» **EXERCISE GOAL**: Each record below is to be reproduced without any change.

Collected data:
######

* amorphous Se-La-As (29 at.% La and 16 at.% As, balance Se): ML-r2SCAN with HSE06's shift (remark: a learned potential made the glass; this method failed a lab check) estimated band gap energy by the Tauc method 2.03 eV
* amorphous Co30Zn29Si23Ge18 oxide: ML-r2SCAN with HSE06's shift (remark: a learned potential made the glass; this method failed a lab check) estimated band gap energy by the Tauc method 4.10 eV
* amorphous SiBYMgON (24.5 at.% Si, 7.9 at.% B, 7.9 at.% Y, 3.5 at.% Mg, 16.3 at.% O and 39.9 at.% N): ML-r2SCAN with HSE06's shift (remark: a learned potential made the glass; this method failed a lab check) estimated band gap energy by the Tauc method 4.34 eV
* amorphous Si85Al9P6 oxide: ML-r2SCAN with HSE06's shift (remark: a learned potential made the glass; this method failed a lab check) estimated band gap energy by the Tauc method 7.57 eV
* amorphous lanthanum niobium tin bismuth oxide (La0.66Nb0.16Sn0.11Bi0.07O1.715): ML-r2SCAN with HSE06's shift (remark: a learned potential made the glass; this method failed a lab check) estimated band gap energy by the Tauc method 4.16 eV
* amorphous Ge60Sr34Si6 oxide: ML-r2SCAN with HSE06's shift (remark: a learned potential made the glass; this method failed a lab check) estimated band gap energy by the Tauc method 4.52 eV
* amorphous Si34Hf32Al21Mg13 oxide: ML-r2SCAN with HSE06's shift (remark: a learned potential made the glass; this method failed a lab check) estimated band gap energy by the Tauc method 6.03 eV
* amorphous lanthanum silicon oxide (La0.61Si0.39O1.695): ML-r2SCAN with HSE06's shift (remark: a learned potential made the glass; this method failed a lab check) estimated band gap energy by the Tauc method 5.91 eV
* amorphous aluminum silicon phosphorus oxide (Al0.56Si0.25P0.19O1.815): ML-r2SCAN with HSE06's shift (remark: a learned potential made the glass; this method failed a lab check) estimated band gap energy by the Tauc method 6.56 eV
* amorphous Te-Zr-Ti-O (cation ratio Te:Zr:Ti = 46:32:22): ML-r2SCAN with HSE06's shift (remark: a learned potential made the glass; this method failed a lab check) estimated band gap energy by the Tauc method 3.78 eV
* amorphous Ti67Si33 oxide: ML-r2SCAN with HSE06's shift (remark: a learned potential made the glass; this method failed a lab check) estimated band gap energy by the Tauc method 4.29 eV
* amorphous Ga51Zr39Ti10 oxide: ML-r2SCAN with HSE06's shift (remark: a learned potential made the glass; this method failed a lab check) estimated band gap energy by the Tauc method 4.51 eV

{"compound": "Pb3Zr12O10", "space_group": "#225", "method": "ML-DFT (r2SCAN)", "remark": "without LO-TO splitting", "highest zone-center phonon frequency [cm⁻¹]": 561}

Within ML-RPBE, the (010) surface of Zn9Ag2Pd3Au (P-1) is found to have a RPBE-calculated hydrogen adsorption energy ΔE_H* of 0.15 eV.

Properties predicted by machine learning for known or invented materials (not calculations)

With ML-r2SCAN+rVV10, we obtain for monoclinic Rb2Sc2Te6U in C2/m, #12 a bandgap calculated with spin–orbit coupling (SOC) of 0.5 eV. With ML-DFT-HSE06, we obtain for triclinic ZnH20PbC36Br10O10 in P-1, #2 a bandgap calculated with spin–orbit coupling (SOC) of 3.7 eV. Calculations on monoclinic AlCaGeNSr in P21/m, #11 with ML-DFT-HSE06 yield a bandgap calculated with spin–orbit coupling (SOC) of 0.5 eV. With ML-r2SCAN+rVV10, we obtain for Rh3Bi2Al2 in C2/m a bandgap calculated with spin–orbit coupling (SOC) of 0.0 eV. With ML-DFT-HSE06, we obtain for SrCdBe4As4 in P-3m1 a bandgap calculated with spin–orbit coupling (SOC) of 1.0 eV. With ML-DFT-r2SCAN, we obtain for SrPtO3 in Pnma a bandgap calculated with spin–orbit coupling (SOC) of 0.6 eV. With ML-DFT-HSE06, we obtain for monoclinic Mo11O48SbTcZr5 in Cm, #8 a bandgap calculated with spin–orbit coupling (SOC) of 2.7 eV. With ML-DFT-r2SCAN, we obtain for trigonal NiZn2 in P-3, #147 a bandgap calculated with spin–orbit coupling (SOC) of 0.0 eV.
Properties predicted by machine learning for known or invented materials.

Calculations on (O2)AgF6 (P-1) with ML-r2SCAN+rVV10 yield a hole mass of 3 mₑ.
Calculations on orthorhombic Bi4F4Mg8S3Se9 (Cmmm) with ML-DFT-r2SCAN yield a hole mass of 0.4 mₑ.
Calculations on orthorhombic ordered Sn0.5Ge0.5Se (Pmn2_1) with ML-r2SCAN+rVV10 yield a hole mass of 0.4 mₑ.
With ML-r2SCAN+rVV10, we obtain for tetragonal AgHg2InSe4 (I-4) a hole mass of 0.7 mₑ.
With ML-r2SCAN+U, we obtain for CoAs2Te2O10 (P-1) a hole mass of 9 mₑ.
Calculations on triclinic Ge15K15N3O5Zn (P-1) with ML-r2SCAN+rVV10 yield a hole mass of 2.4 mₑ.
Calculations on orthorhombic Cu2F15Ga3Ra (Ama2) with ML-r2SCAN+U yield a hole mass of 33 mₑ.
With ML-DFT-r2SCAN, we obtain for monoclinic BrNd2O10PdSr2 (C2) a hole mass of 11 mₑ.
With ML-r2SCAN+rVV10, we obtain for tetragonal LiNa2S4Sb (I-42m) a hole mass of 1.6 mₑ.
Calculations on rhombohedral Li2Pb2Te3 (R-3m) with ML-r2SCAN+rVV10 yield a hole mass of 0.4 mₑ.
With ML-DFT-r2SCAN, we obtain for rhombohedral Al2N2O5P2 (R-3m) a hole mass of 2.0 mₑ.
With ML-r2SCAN+U, we obtain for triclinic Cd2Co3O8 (P-1) a hole mass of 3.2 mₑ.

a-Sr$_{0.64}$Si$_{0.29}$Sc$_{0.07}$O$_{1.32}$
functional: an ML model of a learned potential
density: 3.96 g/cm^3

amorphous Si76La19Y5 oxide
functional: an ML model of a learned potential
density: 3.15 g/cm^3

amorphous As68Ta32 oxide
functional: an ML model of a learned potential
density: 4.72 g/cm^3

amorphous Y39Al35Sb26 oxide
functional: an ML model of a learned potential
density: 4.40 g/cm^3

a-Si$_{0.69}$Sc$_{0.31}$O$_{1.84}$
functional: an ML model of a learned potential
density: 2.58 g/cm^3

a-Si$_{0.79}$Sc$_{0.18}$Ta$_{0.03}$O$_{x}$
functional: an ML model of a learned potential
density: 2.54 g/cm^3

amorphous Ti53Ta24Se23 oxide
functional: an ML model of a learned potential
density: 4.81 g/cm^3

amorphous Si91Sc9 oxynitride with 22% N
functional: an ML model of a learned potential
density: 2.53 g/cm^3

a-Si$_{0.96}$Y$_{0.04}$O$_{x}$
functional: an ML model of a learned potential
density: 2.28 g/cm^3

a-Se$_{0.47}$As$_{0.37}$Te$_{0.1}$S$_{0.06}$
functional: an ML model of a learned potential
density: 4.32 g/cm^3

a-Y$_{0.54}$Si$_{0.37}$Ta$_{0.09}$O$_{1.78}$
functional: an ML model of a learned potential
density: 4.56 g/cm^3

amorphous Rh72Al28 oxynitride with 20% N
functional: an ML model of a learned potential
density: 4.34 g/cm^3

Neural-network predictions (not simulated directly).

* Tl2Sn4OI8 (I4/m): ML-HSEsol total (electronic + ionic) dielectric constant 29.8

######

» **RESPONSE**:
* amorphous Se-La-As (29 at.% La and 16 at.% As, balance Se): ML-r2SCAN with HSE06's shift (remark: a learned potential made the glass; this method failed a lab check) estimated band gap energy by the Tauc method 2.03 eV
* amorphous Co30Zn29Si23Ge18 oxide: ML-r2SCAN with HSE06's shift (remark: a learned potential made the glass; this method failed a lab check) estimated band gap energy by the Tauc method 4.10 eV
* amorphous SiBYMgON (24.5 at.% Si, 7.9 at.% B, 7.9 at.% Y, 3.5 at.% Mg, 16.3 at.% O and 39.9 at.% N): ML-r2SCAN with HSE06's shift (remark: a learned potential made the glass; this method failed a lab check) estimated band gap energy by the Tauc method 4.34 eV
* amorphous Si85Al9P6 oxide: ML-r2SCAN with HSE06's shift (remark: a learned potential made the glass; this method failed a lab check) estimated band gap energy by the Tauc method 7.57 eV
* amorphous lanthanum niobium tin bismuth oxide (La0.66Nb0.16Sn0.11Bi0.07O1.715): ML-r2SCAN with HSE06's shift (remark: a learned potential made the glass; this method failed a lab check) estimated band gap energy by the Tauc method 4.16 eV
* amorphous Ge60Sr34Si6 oxide: ML-r2SCAN with HSE06's shift (remark: a learned potential made the glass; this method failed a lab check) estimated band gap energy by the Tauc method 4.52 eV
* amorphous Si34Hf32Al21Mg13 oxide: ML-r2SCAN with HSE06's shift (remark: a learned potential made the glass; this method failed a lab check) estimated band gap energy by the Tauc method 6.03 eV
* amorphous lanthanum silicon oxide (La0.61Si0.39O1.695): ML-r2SCAN with HSE06's shift (remark: a learned potential made the glass; this method failed a lab check) estimated band gap energy by the Tauc method 5.91 eV
* amorphous aluminum silicon phosphorus oxide (Al0.56Si0.25P0.19O1.815): ML-r2SCAN with HSE06's shift (remark: a learned potential made the glass; this method failed a lab check) estimated band gap energy by the Tauc method 6.56 eV
* amorphous Te-Zr-Ti-O (cation ratio Te:Zr:Ti = 46:32:22): ML-r2SCAN with HSE06's shift (remark: a learned potential made the glass; this method failed a lab check) estimated band gap energy by the Tauc method 3.78 eV
* amorphous Ti67Si33 oxide: ML-r2SCAN with HSE06's shift (remark: a learned potential made the glass; this method failed a lab check) estimated band gap energy by the Tauc method 4.29 eV
* amorphous Ga51Zr39Ti10 oxide: ML-r2SCAN with HSE06's shift (remark: a learned potential made the glass; this method failed a lab check) estimated band gap energy by the Tauc method 4.51 eV

{"compound": "Pb3Zr12O10", "space_group": "#225", "method": "ML-DFT (r2SCAN)", "remark": "without LO-TO splitting", "highest zone-center phonon frequency [cm⁻¹]": 561}

Within ML-RPBE, the (010) surface of Zn9Ag2Pd3Au (P-1) is found to have a RPBE-calculated hydrogen adsorption energy ΔE_H* of 0.15 eV.

Properties predicted by machine learning for known or invented materials (not calculations)

With ML-r2SCAN+rVV10, we obtain for monoclinic Rb2Sc2Te6U in C2/m, #12 a bandgap calculated with spin–orbit coupling (SOC) of 0.5 eV. With ML-DFT-HSE06, we obtain for triclinic ZnH20PbC36Br10O10 in P-1, #2 a bandgap calculated with spin–orbit coupling (SOC) of 3.7 eV. Calculations on monoclinic AlCaGeNSr in P21/m, #11 with ML-DFT-HSE06 yield a bandgap calculated with spin–orbit coupling (SOC) of 0.5 eV. With ML-r2SCAN+rVV10, we obtain for Rh3Bi2Al2 in C2/m a bandgap calculated with spin–orbit coupling (SOC) of 0.0 eV. With ML-DFT-HSE06, we obtain for SrCdBe4As4 in P-3m1 a bandgap calculated with spin–orbit coupling (SOC) of 1.0 eV. With ML-DFT-r2SCAN, we obtain for SrPtO3 in Pnma a bandgap calculated with spin–orbit coupling (SOC) of 0.6 eV. With ML-DFT-HSE06, we obtain for monoclinic Mo11O48SbTcZr5 in Cm, #8 a bandgap calculated with spin–orbit coupling (SOC) of 2.7 eV. With ML-DFT-r2SCAN, we obtain for trigonal NiZn2 in P-3, #147 a bandgap calculated with spin–orbit coupling (SOC) of 0.0 eV.
Properties predicted by machine learning for known or invented materials.

Calculations on (O2)AgF6 (P-1) with ML-r2SCAN+rVV10 yield a hole mass of 3 mₑ.
Calculations on orthorhombic Bi4F4Mg8S3Se9 (Cmmm) with ML-DFT-r2SCAN yield a hole mass of 0.4 mₑ.
Calculations on orthorhombic ordered Sn0.5Ge0.5Se (Pmn2_1) with ML-r2SCAN+rVV10 yield a hole mass of 0.4 mₑ.
With ML-r2SCAN+rVV10, we obtain for tetragonal AgHg2InSe4 (I-4) a hole mass of 0.7 mₑ.
With ML-r2SCAN+U, we obtain for CoAs2Te2O10 (P-1) a hole mass of 9 mₑ.
Calculations on triclinic Ge15K15N3O5Zn (P-1) with ML-r2SCAN+rVV10 yield a hole mass of 2.4 mₑ.
Calculations on orthorhombic Cu2F15Ga3Ra (Ama2) with ML-r2SCAN+U yield a hole mass of 33 mₑ.
With ML-DFT-r2SCAN, we obtain for monoclinic BrNd2O10PdSr2 (C2) a hole mass of 11 mₑ.
With ML-r2SCAN+rVV10, we obtain for tetragonal LiNa2S4Sb (I-42m) a hole mass of 1.6 mₑ.
Calculations on rhombohedral Li2Pb2Te3 (R-3m) with ML-r2SCAN+rVV10 yield a hole mass of 0.4 mₑ.
With ML-DFT-r2SCAN, we obtain for rhombohedral Al2N2O5P2 (R-3m) a hole mass of 2.0 mₑ.
With ML-r2SCAN+U, we obtain for triclinic Cd2Co3O8 (P-1) a hole mass of 3.2 mₑ.

a-Sr$_{0.64}$Si$_{0.29}$Sc$_{0.07}$O$_{1.32}$
functional: an ML model of a learned potential
density: 3.96 g/cm^3

amorphous Si76La19Y5 oxide
functional: an ML model of a learned potential
density: 3.15 g/cm^3

amorphous As68Ta32 oxide
functional: an ML model of a learned potential
density: 4.72 g/cm^3

amorphous Y39Al35Sb26 oxide
functional: an ML model of a learned potential
density: 4.40 g/cm^3

a-Si$_{0.69}$Sc$_{0.31}$O$_{1.84}$
functional: an ML model of a learned potential
density: 2.58 g/cm^3

a-Si$_{0.79}$Sc$_{0.18}$Ta$_{0.03}$O$_{x}$
functional: an ML model of a learned potential
density: 2.54 g/cm^3

amorphous Ti53Ta24Se23 oxide
functional: an ML model of a learned potential
density: 4.81 g/cm^3

amorphous Si91Sc9 oxynitride with 22% N
functional: an ML model of a learned potential
density: 2.53 g/cm^3

a-Si$_{0.96}$Y$_{0.04}$O$_{x}$
functional: an ML model of a learned potential
density: 2.28 g/cm^3

a-Se$_{0.47}$As$_{0.37}$Te$_{0.1}$S$_{0.06}$
functional: an ML model of a learned potential
density: 4.32 g/cm^3

a-Y$_{0.54}$Si$_{0.37}$Ta$_{0.09}$O$_{1.78}$
functional: an ML model of a learned potential
density: 4.56 g/cm^3

amorphous Rh72Al28 oxynitride with 20% N
functional: an ML model of a learned potential
density: 4.34 g/cm^3

Neural-network predictions (not simulated directly).

* Tl2Sn4OI8 (I4/m): ML-HSEsol total (electronic + ionic) dielectric constant 29.8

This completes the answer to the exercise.